__EXERCISE PROMPT__. Work out how many lines in the following entries contain the string "phase", and write only that number.

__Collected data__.
....

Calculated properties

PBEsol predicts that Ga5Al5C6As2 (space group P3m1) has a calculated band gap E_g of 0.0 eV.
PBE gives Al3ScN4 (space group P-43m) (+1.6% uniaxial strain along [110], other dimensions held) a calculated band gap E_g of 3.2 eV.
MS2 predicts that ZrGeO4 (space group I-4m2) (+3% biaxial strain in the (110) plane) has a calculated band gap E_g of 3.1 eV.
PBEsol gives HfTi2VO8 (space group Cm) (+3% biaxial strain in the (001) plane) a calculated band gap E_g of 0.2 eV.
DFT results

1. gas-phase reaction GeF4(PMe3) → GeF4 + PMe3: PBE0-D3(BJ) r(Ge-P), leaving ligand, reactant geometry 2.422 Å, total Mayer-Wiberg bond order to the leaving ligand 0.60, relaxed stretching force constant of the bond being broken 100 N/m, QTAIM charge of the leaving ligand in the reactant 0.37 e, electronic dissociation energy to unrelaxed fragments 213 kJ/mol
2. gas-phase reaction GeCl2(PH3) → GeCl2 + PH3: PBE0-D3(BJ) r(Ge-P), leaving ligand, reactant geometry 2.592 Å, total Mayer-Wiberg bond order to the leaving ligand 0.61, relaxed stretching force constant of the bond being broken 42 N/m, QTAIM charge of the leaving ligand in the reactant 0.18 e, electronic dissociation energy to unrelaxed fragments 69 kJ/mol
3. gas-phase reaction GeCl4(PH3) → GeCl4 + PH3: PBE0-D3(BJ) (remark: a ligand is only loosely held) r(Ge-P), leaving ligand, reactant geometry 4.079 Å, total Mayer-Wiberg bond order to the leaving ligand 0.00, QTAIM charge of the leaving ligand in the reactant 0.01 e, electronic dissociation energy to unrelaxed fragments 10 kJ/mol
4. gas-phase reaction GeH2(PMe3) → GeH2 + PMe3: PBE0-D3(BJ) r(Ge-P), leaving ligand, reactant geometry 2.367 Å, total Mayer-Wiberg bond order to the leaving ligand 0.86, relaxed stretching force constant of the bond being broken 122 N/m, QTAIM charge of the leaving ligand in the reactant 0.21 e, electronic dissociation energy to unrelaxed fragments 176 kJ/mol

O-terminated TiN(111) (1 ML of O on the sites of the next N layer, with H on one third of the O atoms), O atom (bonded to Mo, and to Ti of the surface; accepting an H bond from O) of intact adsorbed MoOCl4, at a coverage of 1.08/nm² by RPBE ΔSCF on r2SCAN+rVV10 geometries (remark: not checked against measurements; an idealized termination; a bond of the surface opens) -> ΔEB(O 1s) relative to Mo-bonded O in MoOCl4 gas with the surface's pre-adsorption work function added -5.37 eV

....

__EXERCISE RESULT__. 4